§ **EXERCISE GOAL**
Nothing but the lines from the line with "the gas-phase dissociative" to the end of the records below should appear in the answer, each exactly as given.

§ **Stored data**

------------------------------------------------------------

Within LDA, a (111)-oriented SrTiO3/LaAlO3 perovskite superlattice (3/1 cation-plane stacking, zero stress, P1 symmetry, pseudocubic a ≤ b ≤ c) (remark: the same calculation in r2SCAN+rVV10 missed its lab check; the cell is polar, so this may be a frozen ferroelectric's response; omits the quantum motion that keeps real SrTiO3 non-polar) is found to have a wavenumber of the soft transverse optical phonon polarised along a of 159 1/cm, a frequency of the b-polarised soft phonon of 37 1/cm, a soft phonon frequency for polarization along c of 176 1/cm, a fraction of the a-axis ionic permittivity due to the soft mode of 0.26, a b-axis soft-mode contribution normalized to the b-axis ionic dielectric constant of 0.16 and a soft-mode fraction of the ionic dielectric constant along c of 0.32.
The reaction O-[C5H13O2Si]* + MoCl5 → O-MoCl4* + [C5H13O2Si]Cl at a full inhibitor layer of trimethoxy(propyl)silane (bound by Si(nPr)(OMe)3 + H* → SiC5H13O2* + CH4O; 2.0 per nm²) on amorphous TiO2 surface bearing 4.1 OH groups per nm² (1.46 nm² surface unit cell) was studied in r²SCAN+rVV10 (remark: an unconfirmed saddle; one patch of a glass that a learned potential made), where its q_Bader of the reacting O atom at the transition state equals -1.26 e, its q_Bader of the reacting Si atom at the transition state equals 3.10 e, its q_Bader of the reacting Mo atom at the transition state equals 2.21 e and its q_Bader of the reacting Cl atom at the transition state equals -0.61 e.
the gas-phase dissociative ionization e⁻ + c-C3F6O → C3F5O⁺ (SMILES FC(F)(F)[C]1OC1(F)F) (rearranged) + F + 2 e⁻ (parent molecule: hexafluoropropylene oxide) was studied in CCSD(T)//ωB97X-D3(BJ), where its thermochemical reaction threshold ΔE(0 K) equals 13.40 eV.
free-standing SnO monolayer with Zn at the Sn site was studied in dielectric-dependent range-separated hybrid r²SCAN (remark: such values missed their lab check), where its (0/-) defect level above the top of the valence band equals 4.14 eV, its (0/-) defect level below the bottom of the conduction band equals 1.48 eV and its (0/-1) charge transition level relative to the vacuum level equals -2.91 eV.
Cd on Ge's site in α-GeTe in R3m (with the pure elements as reservoirs) was studied in r²SCAN+rVV10 with HSE06 band edges (remark: not checked against measurements), where its defect formation energy with EF halfway between the VBM and CBM equals -0.60 eV and its most stable charge state with the Fermi level at midgap equals 0.00 e.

------------------------------------------------------------

§ **RESPONSE TO THE TASK**
the gas-phase dissociative ionization e⁻ + c-C3F6O → C3F5O⁺ (SMILES FC(F)(F)[C]1OC1(F)F) (rearranged) + F + 2 e⁻ (parent molecule: hexafluoropropylene oxide) was studied in CCSD(T)//ωB97X-D3(BJ), where its thermochemical reaction threshold ΔE(0 K) equals 13.40 eV.
free-standing SnO monolayer with Zn at the Sn site was studied in dielectric-dependent range-separated hybrid r²SCAN (remark: such values missed their lab check), where its (0/-) defect level above the top of the valence band equals 4.14 eV, its (0/-) defect level below the bottom of the conduction band equals 1.48 eV and its (0/-1) charge transition level relative to the vacuum level equals -2.91 eV.
Cd on Ge's site in α-GeTe in R3m (with the pure elements as reservoirs) was studied in r²SCAN+rVV10 with HSE06 band edges (remark: not checked against measurements), where its defect formation energy with EF halfway between the VBM and CBM equals -0.60 eV and its most stable charge state with the Fermi level at midgap equals 0.00 e.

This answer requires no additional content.